What is required: Your answer should consist solely of the lines from the first line of the data through the line with "When MgCp2 adsorbed", each reproduced exactly.

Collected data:
When an O atom (bonded to 2 In and 1 Zn; 2.89 Å from the defect) at interstitial H (charge -1; as H on metal; nearest metals In at 1.8 Å, In at 2.8 Å, Zn at 3.1 Å, Ga at 3.1 Å and Zn at 3.3 Å) in amorphous InGaZnO4 generated with a cooling rate of 270 K/ps is calculated with r2SCAN (remark: such values missed their lab check; a learned potential made the glass; usually not the lowest form at this charge), the C_Q(¹⁷O) is 4.52 MHz and the EFG asymmetry parameter η is 0.50.
We ran ωB97M-V//ωB97X-D3(BJ) on the unimolecular decomposition of the free TiBr3 cation to Br + TiBr2⁺ (remark: not checked against measurements; unsure, as CCSD(T) disagrees) and found that its energy of dissociation at 0 K is 2.71 eV.
When MgCp2 adsorbed on amorphous SiO2 with 4.1 OH per nm² (coverage 0.69 × 10¹⁴ cm⁻², molecular state) is calculated with r²SCAN+rVV10 (remark: partly dissociated, with a bond stretched by over 18%; one small patch, and a learned potential made the glass; the surface is metastable, as it has a lower form), the distortion energy of the surface on adsorption is 0.73 eV, the E_def(adsorbate) is 1.41 eV, the interaction energy of the deformed adsorbate and surface is -3.05 eV and the nonlocal dispersion component of E_ads is -0.47 eV.
We ran HSE06 on r²SCAN geometries on an O atom (bonded to 2 In and 2 Zn at 1.89 to 2.26 Å) in amorphous InZnO_x (In/Zn = 1/3) (quenched structure 3, no defects) (remark: such values missed their lab check; a learned potential made the glass) and found that its C_Q(¹⁷O) is 2.36 MHz.
When Ru at the Ga position (Ru_Ga) in zincblende gallium monophosphide (#216) is calculated with HSE06 (remark: a charge may not be stable), the lowest stable defect charge state is -2 e.
When adsorbed HN(CH3)2 on Ni/Si-terminated NiSi(111) is calculated with RPBE//rev-vdW-DF2 (remark: the same calculation in rev-vdW-DF2 missed its lab check on binding energies), the G_ads (harmonic), 10 Pa, 200 °C is 0.61 eV, the G_ads (harmonic), 10 Pa, 300 °C is 0.87 eV and the G_ads (harmonic), 10 Pa, 400 °C is 1.12 eV.
When gaseous Mo(O2CH)2 (name: bis(formato)molybdenum) is calculated with B2GP-PLYP-D3(BJ)//ωB97X-D3(BJ) (remark: not checked against measurements; a ground state's spin is unsure), the adiabatic electron affinity (rearranged anion) is 0.66 eV and the vertical detachment energy of the rearranged anion is 2.67 eV.
We ran r²SCAN+rVV10 on (1-ethyl-1,4-cyclohexadiene)(ethylbenzene)ruthenium adsorbed on a full inhibitor layer of butanal (bound by butanal → C4H7O* + ½ H2; 5.6 per nm²), less one molecule per cell, on clean TiN(100) (in-plane cell area 1.78 nm²) and found that its d(C_mol···H_inh), shortest is 2.63 angstrom, its height of the precursor Ru atom above the topmost heavy atom of the undisturbed layer is 1.5 angstrom and its q_Bader of the adsorbed molecule is 0.01 e.
When electron-impact cracking of VCl3(NCO) gas to VCl2(NCO)⁺ + Cl + 2e⁻ is calculated with PBE0-D3(BJ)//ωB97X-D3(BJ) (remark: not checked against measurements), the thermochemical onset at 0 K is 12.07 eV.
We ran HSE06 on the Ti-vacancy pair (Ti_Si–V_C) in 4H-carborundum (4H polytype, charge -1, spin 1/2, on the hexagonal site of C and the quasi-cubic site of Si, about Cs symmetry, nucleus: Si with 4 C at 1.85 to 1.89 Å, 3.12 Å from the atom with the most spin, mean of 2 alike) (remark: the isotropic part lacks core polarization) and found that its ²⁹Si Fermi contact term is -10.8 MHz and its anisotropic part b of the silicon-29 hyperfine interaction (where A∥ = a + 2b) is 0.37 MHz.
When an O atom (in C3H5O2; bonded to C, and to Zr of the surface) of reacted EtCOOH (split into C3H5O2 (on Zr) and H (on O)) on hydroxylated (-111) face of monoclinic-phase ZrO2 bearing 4.5 bridging OH groups per square nanometer (adsorbed at a surface density of 0.75 × 10¹⁴ per cm²) is calculated with PBEsol ΔSCF on r²SCAN+rVV10 geometries (remark: not checked against measurements; other products may be lower), the core-level O 1s binding-energy shift (relative to O bonded to C in gaseous EtCOOH) is -1.89 eV.
We ran r²SCAN with semicore states on an In atom (bonded to 5 O at 2.09 to 2.27 Å) in amorphous In-Ga-Zn oxide (In:Ga:Zn = 5:1:3) (defect-free, quenched sample 1) (remark: such values missed their lab check, which had only other elements; a learned potential made the glass; the sign means little, as η is near 1) and found that its C_Q(¹¹⁵In) is 256 MHz.
When a C atom (bonded to 2 C and O) of intact adsorbed acetylacetone (enol) on bare AlN(10-10) (coverage 1.08 per nm²) is calculated with r²SCAN on r²SCAN+rVV10 geometries (remark: at best metastable, as a reacted form is lower), the atoms-in-molecules (AIM) charge on C in the ground state is 0.45 e, the Bader charge of C with the core hole (hole charge included) is -0.61 e and the change in adsorbate Bader electron population from the ground state to the core-hole state (overestimates electron transfer) is 0.24.
When a +2 charged peroxide defect (self-trapped holes) in amorphous indium gallium zinc oxide (In:Ga:Zn = 3:1:2) (in a few-Å radius around a VBM O site, initial first shell: 3 Zn at 1.93, 1.95, 2.12 Å and 1 In at 2.22 Å) is calculated with HSE06 (relaxed in HSE06) (remark: a learned potential made the glass; not checked against measurements, and a related check on crystals missed; one site in one model), the correlation energy U including structural relaxation is -0.01 eV.
We ran HSE06-D3(BJ)//r²SCAN+rVV10 on the reaction P (adatom) + Sb (top layer) → P (top layer) + Sb (adatom) (an adatom's exchange into the top layer) on unpassivated clean GaSb(110) surface (in-plane supercell area 1.58 nm²) (remark: not checked against measurements; a lower path may exist) and found that its activation barrier is 0.50 eV and its E_a,rev is 0.68 eV.
When Au at the Si position (Au_Si) in tantalum disilicide (#180) is calculated with r2SCAN, the partial charge on gold from Bader analysis is -1.10 e, the atomic magnetic moment of gold is 0.0 μ_B, the V_rel is 7.6 Å³, the nearest Au–Si separation is 2.57 angstrom and the nearest Au–Ta separation is 2.71 angstrom.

Exercise solution:
When an O atom (bonded to 2 In and 1 Zn; 2.89 Å from the defect) at interstitial H (charge -1; as H on metal; nearest metals In at 1.8 Å, In at 2.8 Å, Zn at 3.1 Å, Ga at 3.1 Å and Zn at 3.3 Å) in amorphous InGaZnO4 generated with a cooling rate of 270 K/ps is calculated with r2SCAN (remark: such values missed their lab check; a learned potential made the glass; usually not the lowest form at this charge), the C_Q(¹⁷O) is 4.52 MHz and the EFG asymmetry parameter η is 0.50.
We ran ωB97M-V//ωB97X-D3(BJ) on the unimolecular decomposition of the free TiBr3 cation to Br + TiBr2⁺ (remark: not checked against measurements; unsure, as CCSD(T) disagrees) and found that its energy of dissociation at 0 K is 2.71 eV.
When MgCp2 adsorbed on amorphous SiO2 with 4.1 OH per nm² (coverage 0.69 × 10¹⁴ cm⁻², molecular state) is calculated with r²SCAN+rVV10 (remark: partly dissociated, with a bond stretched by over 18%; one small patch, and a learned potential made the glass; the surface is metastable, as it has a lower form), the distortion energy of the surface on adsorption is 0.73 eV, the E_def(adsorbate) is 1.41 eV, the interaction energy of the deformed adsorbate and surface is -3.05 eV and the nonlocal dispersion component of E_ads is -0.47 eV.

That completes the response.